Exercise →
What you return should be the line containing "Ge 1.448 -2.51 -4.838" and each line after it to the end of the records, copied exactly.

Input →

Relaxed point defects in Fe7Mn3Ge6 (P-62m)

Each is one defect in a periodic cell, named by the atoms that it adds and removes. Nearby atoms may have rearranged, and its site needn't be the most stable one. Unless it was free, the lattice is the bulk crystal's, which may come from another functional.

One interstitial H atom (Fe21Ge18HMn9, net moment 80 μB), relaxed in r2SCAN with the lattice free:
49
Lattice="3.5733 -6.1891 -4.8185 -7.1466 0 -4.8185 0 0 -14.4556" pbc="T T T"
Mn -2.705 -4.691 -21.707
Ge -2.127 -3.69 -19.296
Fe 0.002 -4.131 -18.067
Fe -3.574 -2.067 -18.067
Mn -2.707 -4.693 -16.879
Ge 2.17 -3.761 -16.879
Ge -1.408 -2.445 -16.899
Ge -4.337 -0.004 -16.879
Fe 0 -4.123 -15.698
Fe -3.566 -2.064 -15.698
Fe 2.837 -4.916 -14.468
Ge -2.126 -3.687 -14.475
Ge 1.452 -2.517 -14.465
Fe -0.745 -1.295 -14.474
Fe -5.671 -0.004 -14.468
Ge -2.901 -0.004 -14.465
Fe 0.001 -4.129 -13.249
Fe -3.571 -2.066 -13.249
Mn -2.701 -4.683 -12.067
Ge 2.17 -3.761 -12.056
Ge -1.404 -2.436 -12.061
Mn 0.868 -1.506 -12.07
Ge -4.338 -0.004 -12.056
Mn -1.734 -0.004 -12.07
Fe -0.005 -4.134 -10.879
Fe -3.573 -2.074 -10.879
Ge 1.446 -2.507 -9.658
Ge -2.889 -0.004 -9.658
Fe 2.838 -4.918 -9.645
Ge -2.121 -3.68 -9.647
Fe -0.737 -1.281 -9.65
Fe -5.674 -0.004 -9.645
Fe -0.001 -4.13 -8.43
Fe -3.572 -2.068 -8.43
Ge 2.165 -3.752 -7.262
Ge -4.327 -0.004 -7.262
Ge -1.403 -2.436 -7.238
Mn 0.867 -1.504 -7.242
Mn -1.731 -0.004 -7.242
Fe 0.007 -4.133 -6.061
Fe -3.578 -2.063 -6.061
Fe 2.829 -4.902 -4.837
Ge 1.448 -2.51 -4.838
Fe -0.735 -1.279 -4.827
Fe -5.655 -0.004 -4.837
Ge -2.893 -0.004 -4.838
Mn 0.872 -1.513 -2.43
Mn -1.742 -0.004 -2.43
H 0.001 -0.004 -1.198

Exercise result →
Ge 1.448 -2.51 -4.838
Fe -0.735 -1.279 -4.827
Fe -5.655 -0.004 -4.837
Ge -2.893 -0.004 -4.838
Mn 0.872 -1.513 -2.43
Mn -1.742 -0.004 -2.43
H 0.001 -0.004 -1.198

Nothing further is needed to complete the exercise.